§ EXERCISE: Would you please return the lines of the entries below starting at the line that has "Task: estimate the" and ending at the line that has "amorphous Al2O3 with", both included, exactly as they are?

§ GIVEN INFORMATION:

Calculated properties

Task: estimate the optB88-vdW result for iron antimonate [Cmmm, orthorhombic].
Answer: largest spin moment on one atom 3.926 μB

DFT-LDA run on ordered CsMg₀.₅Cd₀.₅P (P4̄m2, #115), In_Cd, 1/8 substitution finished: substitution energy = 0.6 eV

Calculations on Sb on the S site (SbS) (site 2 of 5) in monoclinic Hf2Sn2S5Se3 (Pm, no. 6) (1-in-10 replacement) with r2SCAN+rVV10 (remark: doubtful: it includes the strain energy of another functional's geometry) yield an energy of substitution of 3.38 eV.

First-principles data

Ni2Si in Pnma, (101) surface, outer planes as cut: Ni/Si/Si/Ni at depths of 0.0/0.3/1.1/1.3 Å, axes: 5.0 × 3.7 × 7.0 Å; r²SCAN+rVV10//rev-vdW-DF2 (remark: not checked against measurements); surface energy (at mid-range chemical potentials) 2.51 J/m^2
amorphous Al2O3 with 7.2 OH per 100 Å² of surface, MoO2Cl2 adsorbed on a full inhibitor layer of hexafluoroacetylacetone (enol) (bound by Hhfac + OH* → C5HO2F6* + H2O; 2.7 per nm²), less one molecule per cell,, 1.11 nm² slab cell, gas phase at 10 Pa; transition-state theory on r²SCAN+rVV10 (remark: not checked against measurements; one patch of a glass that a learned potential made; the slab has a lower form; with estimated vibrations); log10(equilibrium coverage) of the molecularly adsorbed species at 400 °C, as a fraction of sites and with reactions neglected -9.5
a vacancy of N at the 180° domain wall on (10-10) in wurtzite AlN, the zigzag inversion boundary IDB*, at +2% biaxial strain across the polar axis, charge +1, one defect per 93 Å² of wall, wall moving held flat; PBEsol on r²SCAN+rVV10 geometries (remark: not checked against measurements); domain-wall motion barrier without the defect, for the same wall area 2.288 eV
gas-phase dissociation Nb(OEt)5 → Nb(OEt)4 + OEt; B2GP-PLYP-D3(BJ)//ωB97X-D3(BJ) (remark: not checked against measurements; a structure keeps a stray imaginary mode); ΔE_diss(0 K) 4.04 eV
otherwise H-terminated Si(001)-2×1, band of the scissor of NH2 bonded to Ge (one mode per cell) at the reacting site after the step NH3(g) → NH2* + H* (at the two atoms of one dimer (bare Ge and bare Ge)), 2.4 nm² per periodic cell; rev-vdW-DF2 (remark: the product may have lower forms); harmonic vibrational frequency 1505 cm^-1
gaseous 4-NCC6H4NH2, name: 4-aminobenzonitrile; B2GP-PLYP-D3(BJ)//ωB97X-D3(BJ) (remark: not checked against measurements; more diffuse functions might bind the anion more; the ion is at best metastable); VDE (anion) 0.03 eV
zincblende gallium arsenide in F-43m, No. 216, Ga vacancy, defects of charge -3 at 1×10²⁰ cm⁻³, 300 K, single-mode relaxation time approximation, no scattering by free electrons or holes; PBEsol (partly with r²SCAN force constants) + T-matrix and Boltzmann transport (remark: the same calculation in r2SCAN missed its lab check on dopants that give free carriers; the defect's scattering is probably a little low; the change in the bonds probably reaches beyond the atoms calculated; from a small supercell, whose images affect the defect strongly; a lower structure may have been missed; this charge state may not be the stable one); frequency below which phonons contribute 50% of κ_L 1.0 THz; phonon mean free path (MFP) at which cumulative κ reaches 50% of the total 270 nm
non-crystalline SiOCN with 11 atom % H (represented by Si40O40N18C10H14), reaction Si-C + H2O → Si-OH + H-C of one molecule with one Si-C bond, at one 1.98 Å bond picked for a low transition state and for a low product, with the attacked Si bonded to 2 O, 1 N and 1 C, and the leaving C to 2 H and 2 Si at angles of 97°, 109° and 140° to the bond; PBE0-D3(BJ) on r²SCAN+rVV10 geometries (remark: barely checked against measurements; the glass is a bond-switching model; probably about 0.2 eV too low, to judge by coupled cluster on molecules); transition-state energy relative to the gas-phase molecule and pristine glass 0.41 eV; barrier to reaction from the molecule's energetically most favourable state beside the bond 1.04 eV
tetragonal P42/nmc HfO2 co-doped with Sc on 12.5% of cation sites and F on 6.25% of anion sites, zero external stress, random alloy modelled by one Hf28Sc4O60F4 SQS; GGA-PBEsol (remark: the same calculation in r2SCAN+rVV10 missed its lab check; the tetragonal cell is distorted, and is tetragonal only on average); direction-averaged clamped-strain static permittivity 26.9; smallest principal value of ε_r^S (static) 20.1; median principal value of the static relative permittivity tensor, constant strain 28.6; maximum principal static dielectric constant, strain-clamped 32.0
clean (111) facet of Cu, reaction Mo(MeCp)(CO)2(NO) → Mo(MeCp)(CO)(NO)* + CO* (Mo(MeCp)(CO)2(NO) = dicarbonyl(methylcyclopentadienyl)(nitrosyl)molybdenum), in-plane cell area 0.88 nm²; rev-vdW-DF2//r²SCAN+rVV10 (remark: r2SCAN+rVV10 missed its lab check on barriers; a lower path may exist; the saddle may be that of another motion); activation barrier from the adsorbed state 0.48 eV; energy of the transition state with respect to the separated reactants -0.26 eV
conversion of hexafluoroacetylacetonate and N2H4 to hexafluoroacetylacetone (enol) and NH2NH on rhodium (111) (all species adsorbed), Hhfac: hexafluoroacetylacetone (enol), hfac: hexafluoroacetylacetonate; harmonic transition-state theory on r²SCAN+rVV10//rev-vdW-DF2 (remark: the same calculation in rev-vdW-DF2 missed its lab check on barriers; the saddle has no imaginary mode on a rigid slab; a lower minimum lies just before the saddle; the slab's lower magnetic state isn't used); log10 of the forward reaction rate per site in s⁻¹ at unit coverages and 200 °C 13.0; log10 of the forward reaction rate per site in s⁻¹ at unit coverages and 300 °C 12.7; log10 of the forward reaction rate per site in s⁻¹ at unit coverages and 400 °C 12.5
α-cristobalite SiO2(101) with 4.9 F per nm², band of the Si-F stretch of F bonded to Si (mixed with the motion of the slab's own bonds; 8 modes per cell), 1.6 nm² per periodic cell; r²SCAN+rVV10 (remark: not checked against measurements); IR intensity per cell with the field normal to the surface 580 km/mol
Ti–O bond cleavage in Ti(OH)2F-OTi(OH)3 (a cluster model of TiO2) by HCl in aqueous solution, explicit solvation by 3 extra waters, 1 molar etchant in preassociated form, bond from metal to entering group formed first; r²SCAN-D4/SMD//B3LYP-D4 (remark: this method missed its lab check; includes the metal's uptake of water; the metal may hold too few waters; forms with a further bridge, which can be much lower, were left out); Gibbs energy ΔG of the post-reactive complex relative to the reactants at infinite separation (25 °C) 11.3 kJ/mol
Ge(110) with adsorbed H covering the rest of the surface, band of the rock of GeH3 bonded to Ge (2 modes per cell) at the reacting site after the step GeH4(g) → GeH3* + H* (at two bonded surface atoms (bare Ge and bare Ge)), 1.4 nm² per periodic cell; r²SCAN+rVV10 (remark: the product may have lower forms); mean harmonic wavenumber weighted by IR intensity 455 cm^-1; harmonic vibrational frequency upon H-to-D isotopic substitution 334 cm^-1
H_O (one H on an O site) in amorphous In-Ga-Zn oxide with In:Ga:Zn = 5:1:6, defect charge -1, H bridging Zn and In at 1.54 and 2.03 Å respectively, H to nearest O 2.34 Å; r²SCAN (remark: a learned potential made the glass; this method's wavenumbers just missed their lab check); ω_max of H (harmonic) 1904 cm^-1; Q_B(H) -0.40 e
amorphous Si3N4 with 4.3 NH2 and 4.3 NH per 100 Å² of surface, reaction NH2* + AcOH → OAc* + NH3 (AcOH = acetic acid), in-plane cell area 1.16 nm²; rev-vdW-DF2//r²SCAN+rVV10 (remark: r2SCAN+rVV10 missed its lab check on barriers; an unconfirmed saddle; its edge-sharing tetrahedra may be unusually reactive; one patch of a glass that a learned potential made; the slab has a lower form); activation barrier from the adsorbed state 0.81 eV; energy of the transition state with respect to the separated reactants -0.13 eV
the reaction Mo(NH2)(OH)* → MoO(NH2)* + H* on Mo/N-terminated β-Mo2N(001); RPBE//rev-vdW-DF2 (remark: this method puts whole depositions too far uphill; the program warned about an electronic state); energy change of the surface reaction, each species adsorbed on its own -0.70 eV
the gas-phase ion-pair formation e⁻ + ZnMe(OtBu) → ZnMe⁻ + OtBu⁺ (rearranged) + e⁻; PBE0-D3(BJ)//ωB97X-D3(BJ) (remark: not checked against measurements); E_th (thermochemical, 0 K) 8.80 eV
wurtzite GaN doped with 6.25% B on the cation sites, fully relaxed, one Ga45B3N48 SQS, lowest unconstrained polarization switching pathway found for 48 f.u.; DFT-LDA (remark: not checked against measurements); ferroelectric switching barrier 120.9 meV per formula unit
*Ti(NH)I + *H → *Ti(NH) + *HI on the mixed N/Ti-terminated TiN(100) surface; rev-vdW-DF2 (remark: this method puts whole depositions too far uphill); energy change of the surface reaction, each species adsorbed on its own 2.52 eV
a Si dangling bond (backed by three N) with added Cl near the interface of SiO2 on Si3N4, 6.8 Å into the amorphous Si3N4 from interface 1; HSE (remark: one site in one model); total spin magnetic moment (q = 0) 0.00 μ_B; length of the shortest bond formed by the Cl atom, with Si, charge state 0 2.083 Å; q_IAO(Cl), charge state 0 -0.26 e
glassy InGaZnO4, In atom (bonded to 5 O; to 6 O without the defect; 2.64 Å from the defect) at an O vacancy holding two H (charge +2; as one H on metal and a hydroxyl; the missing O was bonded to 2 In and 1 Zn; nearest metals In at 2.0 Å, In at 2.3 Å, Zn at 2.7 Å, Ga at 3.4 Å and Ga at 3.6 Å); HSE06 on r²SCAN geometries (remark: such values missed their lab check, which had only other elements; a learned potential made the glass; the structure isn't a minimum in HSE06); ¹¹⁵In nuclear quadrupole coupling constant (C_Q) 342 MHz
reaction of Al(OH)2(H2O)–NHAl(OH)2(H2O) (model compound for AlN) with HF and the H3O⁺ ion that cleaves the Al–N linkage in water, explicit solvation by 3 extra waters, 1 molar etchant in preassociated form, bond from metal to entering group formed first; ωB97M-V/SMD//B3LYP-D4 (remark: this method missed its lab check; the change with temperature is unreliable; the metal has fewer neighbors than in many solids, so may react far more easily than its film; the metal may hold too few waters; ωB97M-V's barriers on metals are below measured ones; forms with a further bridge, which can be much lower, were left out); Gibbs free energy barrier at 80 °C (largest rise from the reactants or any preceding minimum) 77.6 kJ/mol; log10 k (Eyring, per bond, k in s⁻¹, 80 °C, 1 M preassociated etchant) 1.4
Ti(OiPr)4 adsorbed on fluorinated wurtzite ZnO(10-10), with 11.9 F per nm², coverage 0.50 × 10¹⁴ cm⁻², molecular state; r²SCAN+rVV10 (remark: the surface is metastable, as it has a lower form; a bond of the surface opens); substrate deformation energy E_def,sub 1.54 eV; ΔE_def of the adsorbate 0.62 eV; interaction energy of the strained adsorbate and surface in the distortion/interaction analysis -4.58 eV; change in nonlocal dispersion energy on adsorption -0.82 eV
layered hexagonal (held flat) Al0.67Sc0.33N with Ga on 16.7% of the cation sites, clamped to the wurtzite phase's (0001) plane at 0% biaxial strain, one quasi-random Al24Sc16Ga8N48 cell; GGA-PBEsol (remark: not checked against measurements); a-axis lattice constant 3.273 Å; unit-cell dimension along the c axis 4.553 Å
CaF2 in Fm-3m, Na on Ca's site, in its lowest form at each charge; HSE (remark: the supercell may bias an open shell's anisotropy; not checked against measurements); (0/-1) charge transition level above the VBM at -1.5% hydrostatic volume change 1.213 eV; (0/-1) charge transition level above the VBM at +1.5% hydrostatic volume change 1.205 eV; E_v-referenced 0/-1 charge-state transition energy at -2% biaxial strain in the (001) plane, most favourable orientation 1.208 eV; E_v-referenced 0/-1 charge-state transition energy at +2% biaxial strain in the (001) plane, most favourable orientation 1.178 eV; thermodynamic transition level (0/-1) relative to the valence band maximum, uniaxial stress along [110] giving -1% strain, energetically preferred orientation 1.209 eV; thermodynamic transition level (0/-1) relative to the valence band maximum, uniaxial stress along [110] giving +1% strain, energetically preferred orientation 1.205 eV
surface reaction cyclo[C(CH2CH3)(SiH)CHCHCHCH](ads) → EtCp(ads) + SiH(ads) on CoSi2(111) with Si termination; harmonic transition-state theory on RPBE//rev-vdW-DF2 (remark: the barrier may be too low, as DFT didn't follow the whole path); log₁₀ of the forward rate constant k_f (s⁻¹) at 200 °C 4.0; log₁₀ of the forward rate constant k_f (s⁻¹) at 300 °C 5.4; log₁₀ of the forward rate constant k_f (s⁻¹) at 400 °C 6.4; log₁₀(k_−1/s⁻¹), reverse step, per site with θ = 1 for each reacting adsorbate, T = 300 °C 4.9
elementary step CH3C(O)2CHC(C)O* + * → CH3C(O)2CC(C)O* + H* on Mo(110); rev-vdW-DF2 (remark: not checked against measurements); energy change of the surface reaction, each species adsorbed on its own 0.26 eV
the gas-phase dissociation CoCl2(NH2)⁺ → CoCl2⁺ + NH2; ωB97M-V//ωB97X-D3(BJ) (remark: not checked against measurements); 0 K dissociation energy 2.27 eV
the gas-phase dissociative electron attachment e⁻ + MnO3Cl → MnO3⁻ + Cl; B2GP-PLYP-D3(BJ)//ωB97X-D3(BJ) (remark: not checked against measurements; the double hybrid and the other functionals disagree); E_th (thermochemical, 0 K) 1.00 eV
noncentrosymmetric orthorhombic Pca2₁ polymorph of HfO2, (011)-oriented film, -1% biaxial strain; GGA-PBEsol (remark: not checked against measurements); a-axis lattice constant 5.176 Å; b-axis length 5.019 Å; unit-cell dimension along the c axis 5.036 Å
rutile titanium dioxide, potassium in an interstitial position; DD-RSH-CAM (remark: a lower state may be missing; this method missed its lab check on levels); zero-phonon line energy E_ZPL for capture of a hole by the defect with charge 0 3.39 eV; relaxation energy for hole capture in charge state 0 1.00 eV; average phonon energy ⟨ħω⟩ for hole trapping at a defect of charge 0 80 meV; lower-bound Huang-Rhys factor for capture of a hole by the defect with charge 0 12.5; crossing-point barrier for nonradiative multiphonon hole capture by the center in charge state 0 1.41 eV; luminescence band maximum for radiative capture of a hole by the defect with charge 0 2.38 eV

§ RESPONSE:
Task: estimate the optB88-vdW result for iron antimonate [Cmmm, orthorhombic].
Answer: largest spin moment on one atom 3.926 μB

DFT-LDA run on ordered CsMg₀.₅Cd₀.₅P (P4̄m2, #115), In_Cd, 1/8 substitution finished: substitution energy = 0.6 eV

Calculations on Sb on the S site (SbS) (site 2 of 5) in monoclinic Hf2Sn2S5Se3 (Pm, no. 6) (1-in-10 replacement) with r2SCAN+rVV10 (remark: doubtful: it includes the strain energy of another functional's geometry) yield an energy of substitution of 3.38 eV.

First-principles data

Ni2Si in Pnma, (101) surface, outer planes as cut: Ni/Si/Si/Ni at depths of 0.0/0.3/1.1/1.3 Å, axes: 5.0 × 3.7 × 7.0 Å; r²SCAN+rVV10//rev-vdW-DF2 (remark: not checked against measurements); surface energy (at mid-range chemical potentials) 2.51 J/m^2
amorphous Al2O3 with 7.2 OH per 100 Å² of surface, MoO2Cl2 adsorbed on a full inhibitor layer of hexafluoroacetylacetone (enol) (bound by Hhfac + OH* → C5HO2F6* + H2O; 2.7 per nm²), less one molecule per cell,, 1.11 nm² slab cell, gas phase at 10 Pa; transition-state theory on r²SCAN+rVV10 (remark: not checked against measurements; one patch of a glass that a learned potential made; the slab has a lower form; with estimated vibrations); log10(equilibrium coverage) of the molecularly adsorbed species at 400 °C, as a fraction of sites and with reactions neglected -9.5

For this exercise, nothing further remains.